_The task:_ Please give again, exactly and only, the stretch of lines from the one containing "Ti- and O-deficient" to the end of the entries below.

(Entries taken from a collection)
------

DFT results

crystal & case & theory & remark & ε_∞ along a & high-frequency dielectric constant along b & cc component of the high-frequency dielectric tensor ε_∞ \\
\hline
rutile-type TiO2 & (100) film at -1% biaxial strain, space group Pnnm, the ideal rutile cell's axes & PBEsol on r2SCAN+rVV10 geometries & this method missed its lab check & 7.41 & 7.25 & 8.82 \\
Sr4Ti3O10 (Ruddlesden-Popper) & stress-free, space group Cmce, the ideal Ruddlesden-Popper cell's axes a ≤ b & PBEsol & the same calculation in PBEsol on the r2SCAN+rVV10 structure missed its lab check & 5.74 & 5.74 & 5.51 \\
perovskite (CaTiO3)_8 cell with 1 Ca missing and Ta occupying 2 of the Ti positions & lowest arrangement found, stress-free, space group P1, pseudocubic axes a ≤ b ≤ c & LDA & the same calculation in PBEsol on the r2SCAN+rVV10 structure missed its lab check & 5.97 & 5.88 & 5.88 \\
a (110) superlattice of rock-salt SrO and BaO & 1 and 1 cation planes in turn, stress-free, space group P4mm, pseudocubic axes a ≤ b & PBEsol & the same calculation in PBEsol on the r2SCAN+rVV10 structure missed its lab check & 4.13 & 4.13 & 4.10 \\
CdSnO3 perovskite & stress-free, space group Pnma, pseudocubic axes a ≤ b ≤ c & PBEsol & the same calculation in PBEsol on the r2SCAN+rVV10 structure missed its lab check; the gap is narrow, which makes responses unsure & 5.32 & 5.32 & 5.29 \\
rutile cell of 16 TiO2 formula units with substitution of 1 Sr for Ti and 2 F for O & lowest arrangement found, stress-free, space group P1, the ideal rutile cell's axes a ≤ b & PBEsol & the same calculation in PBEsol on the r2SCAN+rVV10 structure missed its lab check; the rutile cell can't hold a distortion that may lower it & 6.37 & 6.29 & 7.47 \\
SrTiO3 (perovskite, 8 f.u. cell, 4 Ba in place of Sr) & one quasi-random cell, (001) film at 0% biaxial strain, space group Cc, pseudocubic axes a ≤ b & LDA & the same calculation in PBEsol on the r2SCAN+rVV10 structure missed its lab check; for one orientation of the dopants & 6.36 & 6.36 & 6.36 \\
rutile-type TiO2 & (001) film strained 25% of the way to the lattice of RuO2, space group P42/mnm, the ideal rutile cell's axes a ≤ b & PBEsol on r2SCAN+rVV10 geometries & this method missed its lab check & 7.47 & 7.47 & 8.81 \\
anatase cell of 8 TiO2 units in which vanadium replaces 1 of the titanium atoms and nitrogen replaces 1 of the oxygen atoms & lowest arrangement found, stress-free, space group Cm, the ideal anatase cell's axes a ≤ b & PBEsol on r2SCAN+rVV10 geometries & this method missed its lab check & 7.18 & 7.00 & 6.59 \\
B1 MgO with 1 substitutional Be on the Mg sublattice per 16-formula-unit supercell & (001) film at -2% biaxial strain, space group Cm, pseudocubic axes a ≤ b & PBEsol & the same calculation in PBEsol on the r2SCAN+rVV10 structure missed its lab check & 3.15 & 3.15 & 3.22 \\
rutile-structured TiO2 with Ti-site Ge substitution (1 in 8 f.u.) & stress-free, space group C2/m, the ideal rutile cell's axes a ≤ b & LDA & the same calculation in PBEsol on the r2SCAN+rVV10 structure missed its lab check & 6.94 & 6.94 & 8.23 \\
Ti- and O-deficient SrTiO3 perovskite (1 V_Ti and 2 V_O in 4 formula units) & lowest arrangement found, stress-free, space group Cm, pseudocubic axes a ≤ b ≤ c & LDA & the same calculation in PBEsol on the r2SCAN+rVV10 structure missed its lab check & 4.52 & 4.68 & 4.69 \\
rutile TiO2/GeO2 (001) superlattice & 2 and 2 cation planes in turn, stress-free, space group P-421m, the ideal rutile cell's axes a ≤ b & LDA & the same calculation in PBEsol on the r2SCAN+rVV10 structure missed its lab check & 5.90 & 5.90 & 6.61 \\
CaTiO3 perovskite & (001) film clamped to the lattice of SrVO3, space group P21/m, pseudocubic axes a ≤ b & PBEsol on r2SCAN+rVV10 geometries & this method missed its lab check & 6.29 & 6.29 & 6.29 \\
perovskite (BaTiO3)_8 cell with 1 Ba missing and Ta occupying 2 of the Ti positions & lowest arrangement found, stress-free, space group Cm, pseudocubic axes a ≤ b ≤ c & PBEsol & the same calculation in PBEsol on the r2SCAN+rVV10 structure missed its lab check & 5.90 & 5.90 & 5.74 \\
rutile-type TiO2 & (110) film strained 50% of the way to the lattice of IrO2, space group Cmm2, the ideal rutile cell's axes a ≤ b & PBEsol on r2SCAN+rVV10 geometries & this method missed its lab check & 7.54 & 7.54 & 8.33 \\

------

_Task response:_
Ti- and O-deficient SrTiO3 perovskite (1 V_Ti and 2 V_O in 4 formula units) & lowest arrangement found, stress-free, space group Cm, pseudocubic axes a ≤ b ≤ c & LDA & the same calculation in PBEsol on the r2SCAN+rVV10 structure missed its lab check & 4.52 & 4.68 & 4.69 \\
rutile TiO2/GeO2 (001) superlattice & 2 and 2 cation planes in turn, stress-free, space group P-421m, the ideal rutile cell's axes a ≤ b & LDA & the same calculation in PBEsol on the r2SCAN+rVV10 structure missed its lab check & 5.90 & 5.90 & 6.61 \\
CaTiO3 perovskite & (001) film clamped to the lattice of SrVO3, space group P21/m, pseudocubic axes a ≤ b & PBEsol on r2SCAN+rVV10 geometries & this method missed its lab check & 6.29 & 6.29 & 6.29 \\
perovskite (BaTiO3)_8 cell with 1 Ba missing and Ta occupying 2 of the Ti positions & lowest arrangement found, stress-free, space group Cm, pseudocubic axes a ≤ b ≤ c & PBEsol & the same calculation in PBEsol on the r2SCAN+rVV10 structure missed its lab check & 5.90 & 5.90 & 5.74 \\
rutile-type TiO2 & (110) film strained 50% of the way to the lattice of IrO2, space group Cmm2, the ideal rutile cell's axes a ≤ b & PBEsol on r2SCAN+rVV10 geometries & this method missed its lab check & 7.54 & 7.54 & 8.33 \\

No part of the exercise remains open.